> REQUIRED WORK
Below is a block of records. Copy every line in it that contains the word "thermochemical".

> DATA FOR THE TASK
Segment Open

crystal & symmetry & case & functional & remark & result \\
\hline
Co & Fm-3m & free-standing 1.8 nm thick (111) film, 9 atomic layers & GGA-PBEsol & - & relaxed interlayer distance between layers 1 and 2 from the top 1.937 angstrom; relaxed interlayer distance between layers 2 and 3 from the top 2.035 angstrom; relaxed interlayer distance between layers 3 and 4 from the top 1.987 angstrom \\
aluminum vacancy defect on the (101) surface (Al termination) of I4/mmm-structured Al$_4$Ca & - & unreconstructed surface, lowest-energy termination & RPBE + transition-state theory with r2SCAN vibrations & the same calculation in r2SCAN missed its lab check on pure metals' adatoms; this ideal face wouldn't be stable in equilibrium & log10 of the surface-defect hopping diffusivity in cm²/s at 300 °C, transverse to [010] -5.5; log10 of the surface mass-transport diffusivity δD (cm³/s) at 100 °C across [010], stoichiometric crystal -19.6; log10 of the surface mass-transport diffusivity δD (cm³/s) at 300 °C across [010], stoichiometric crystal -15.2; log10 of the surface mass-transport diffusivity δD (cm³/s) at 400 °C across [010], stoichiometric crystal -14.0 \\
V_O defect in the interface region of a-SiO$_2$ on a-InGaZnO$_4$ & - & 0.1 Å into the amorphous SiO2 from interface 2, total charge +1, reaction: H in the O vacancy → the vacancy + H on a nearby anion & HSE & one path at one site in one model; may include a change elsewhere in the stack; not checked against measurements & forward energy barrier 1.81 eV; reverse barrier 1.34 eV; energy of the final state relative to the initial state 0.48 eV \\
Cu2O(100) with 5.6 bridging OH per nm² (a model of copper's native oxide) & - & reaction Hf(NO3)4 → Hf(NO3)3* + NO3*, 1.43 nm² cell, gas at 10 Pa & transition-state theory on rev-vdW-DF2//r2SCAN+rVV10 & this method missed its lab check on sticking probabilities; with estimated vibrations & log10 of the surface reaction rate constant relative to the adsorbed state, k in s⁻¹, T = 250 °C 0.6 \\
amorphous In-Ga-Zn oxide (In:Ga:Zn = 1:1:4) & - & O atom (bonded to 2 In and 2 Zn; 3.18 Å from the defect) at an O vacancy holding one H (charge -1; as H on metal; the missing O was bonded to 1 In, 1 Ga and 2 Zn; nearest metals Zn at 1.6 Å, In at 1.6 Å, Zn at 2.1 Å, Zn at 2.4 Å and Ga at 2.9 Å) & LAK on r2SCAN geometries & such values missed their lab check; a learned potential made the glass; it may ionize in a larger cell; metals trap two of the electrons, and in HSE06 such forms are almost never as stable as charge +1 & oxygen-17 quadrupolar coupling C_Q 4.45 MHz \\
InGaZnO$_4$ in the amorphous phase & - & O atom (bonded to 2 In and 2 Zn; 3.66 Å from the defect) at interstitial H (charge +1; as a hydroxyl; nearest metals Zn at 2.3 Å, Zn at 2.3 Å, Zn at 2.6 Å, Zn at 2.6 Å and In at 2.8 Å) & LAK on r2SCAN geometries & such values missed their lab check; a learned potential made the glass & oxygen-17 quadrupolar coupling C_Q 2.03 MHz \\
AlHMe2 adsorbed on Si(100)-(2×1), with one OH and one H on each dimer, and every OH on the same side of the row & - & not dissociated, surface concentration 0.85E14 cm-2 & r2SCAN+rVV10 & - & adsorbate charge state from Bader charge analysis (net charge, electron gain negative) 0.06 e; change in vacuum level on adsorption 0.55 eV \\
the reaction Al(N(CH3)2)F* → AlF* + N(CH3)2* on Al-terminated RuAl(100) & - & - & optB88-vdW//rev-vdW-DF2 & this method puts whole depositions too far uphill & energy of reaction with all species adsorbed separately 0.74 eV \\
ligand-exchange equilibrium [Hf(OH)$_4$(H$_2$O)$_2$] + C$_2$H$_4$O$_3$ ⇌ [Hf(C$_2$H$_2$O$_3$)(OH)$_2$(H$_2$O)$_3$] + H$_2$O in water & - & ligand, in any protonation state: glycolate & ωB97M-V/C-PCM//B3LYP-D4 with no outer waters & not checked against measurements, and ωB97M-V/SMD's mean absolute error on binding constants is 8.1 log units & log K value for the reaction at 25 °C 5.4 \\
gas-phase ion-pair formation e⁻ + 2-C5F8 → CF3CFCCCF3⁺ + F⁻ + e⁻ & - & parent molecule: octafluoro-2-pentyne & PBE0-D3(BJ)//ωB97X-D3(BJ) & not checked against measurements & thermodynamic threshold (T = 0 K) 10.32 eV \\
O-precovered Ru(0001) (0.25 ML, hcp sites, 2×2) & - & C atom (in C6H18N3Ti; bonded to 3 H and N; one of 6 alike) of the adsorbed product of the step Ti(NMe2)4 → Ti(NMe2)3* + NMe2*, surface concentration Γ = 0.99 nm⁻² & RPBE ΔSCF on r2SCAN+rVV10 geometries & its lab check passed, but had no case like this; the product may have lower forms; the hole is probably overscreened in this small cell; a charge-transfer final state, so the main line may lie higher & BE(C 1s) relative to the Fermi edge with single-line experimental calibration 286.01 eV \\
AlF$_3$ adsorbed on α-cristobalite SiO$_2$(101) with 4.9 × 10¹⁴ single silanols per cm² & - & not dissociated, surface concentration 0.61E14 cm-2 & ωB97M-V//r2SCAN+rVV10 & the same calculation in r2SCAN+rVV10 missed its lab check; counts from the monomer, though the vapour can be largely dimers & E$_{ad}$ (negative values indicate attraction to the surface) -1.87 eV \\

Segment Closed
Segment Open

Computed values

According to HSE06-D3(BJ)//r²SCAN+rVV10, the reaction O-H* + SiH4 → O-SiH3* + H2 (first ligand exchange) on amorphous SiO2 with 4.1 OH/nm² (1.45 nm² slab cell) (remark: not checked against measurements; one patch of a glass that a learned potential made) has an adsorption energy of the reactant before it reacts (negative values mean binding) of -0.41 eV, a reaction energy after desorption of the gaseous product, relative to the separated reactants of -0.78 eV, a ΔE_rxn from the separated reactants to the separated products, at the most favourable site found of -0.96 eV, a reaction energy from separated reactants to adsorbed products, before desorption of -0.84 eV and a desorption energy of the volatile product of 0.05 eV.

Segment Closed
Segment Open

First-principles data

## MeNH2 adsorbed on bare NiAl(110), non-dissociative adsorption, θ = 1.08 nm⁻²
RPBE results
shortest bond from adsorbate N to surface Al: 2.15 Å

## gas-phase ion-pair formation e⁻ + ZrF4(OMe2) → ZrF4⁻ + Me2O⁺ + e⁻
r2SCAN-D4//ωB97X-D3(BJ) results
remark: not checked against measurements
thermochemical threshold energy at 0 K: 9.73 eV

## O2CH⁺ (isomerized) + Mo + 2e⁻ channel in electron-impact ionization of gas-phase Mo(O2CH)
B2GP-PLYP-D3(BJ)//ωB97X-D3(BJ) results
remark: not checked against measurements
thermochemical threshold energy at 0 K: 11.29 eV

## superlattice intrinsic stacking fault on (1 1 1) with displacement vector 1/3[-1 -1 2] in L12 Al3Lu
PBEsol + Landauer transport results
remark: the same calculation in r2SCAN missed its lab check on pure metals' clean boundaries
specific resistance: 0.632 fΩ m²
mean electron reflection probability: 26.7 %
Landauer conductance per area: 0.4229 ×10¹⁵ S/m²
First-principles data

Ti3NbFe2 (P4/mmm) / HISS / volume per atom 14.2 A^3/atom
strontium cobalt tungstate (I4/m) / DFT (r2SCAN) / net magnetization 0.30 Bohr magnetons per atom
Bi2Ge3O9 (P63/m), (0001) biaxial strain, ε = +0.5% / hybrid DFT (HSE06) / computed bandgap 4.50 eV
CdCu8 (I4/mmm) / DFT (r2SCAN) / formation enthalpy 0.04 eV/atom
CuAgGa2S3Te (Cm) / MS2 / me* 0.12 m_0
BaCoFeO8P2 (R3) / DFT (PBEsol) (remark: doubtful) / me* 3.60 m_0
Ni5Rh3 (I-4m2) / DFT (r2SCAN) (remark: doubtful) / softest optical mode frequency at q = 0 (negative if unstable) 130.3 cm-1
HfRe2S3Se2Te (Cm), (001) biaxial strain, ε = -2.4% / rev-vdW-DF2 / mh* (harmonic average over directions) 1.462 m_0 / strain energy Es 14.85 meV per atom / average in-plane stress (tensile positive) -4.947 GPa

Segment Closed

> ANSWER TO THIS PROBLEM
thermochemical threshold energy at 0 K: 9.73 eV
thermochemical threshold energy at 0 K: 11.29 eV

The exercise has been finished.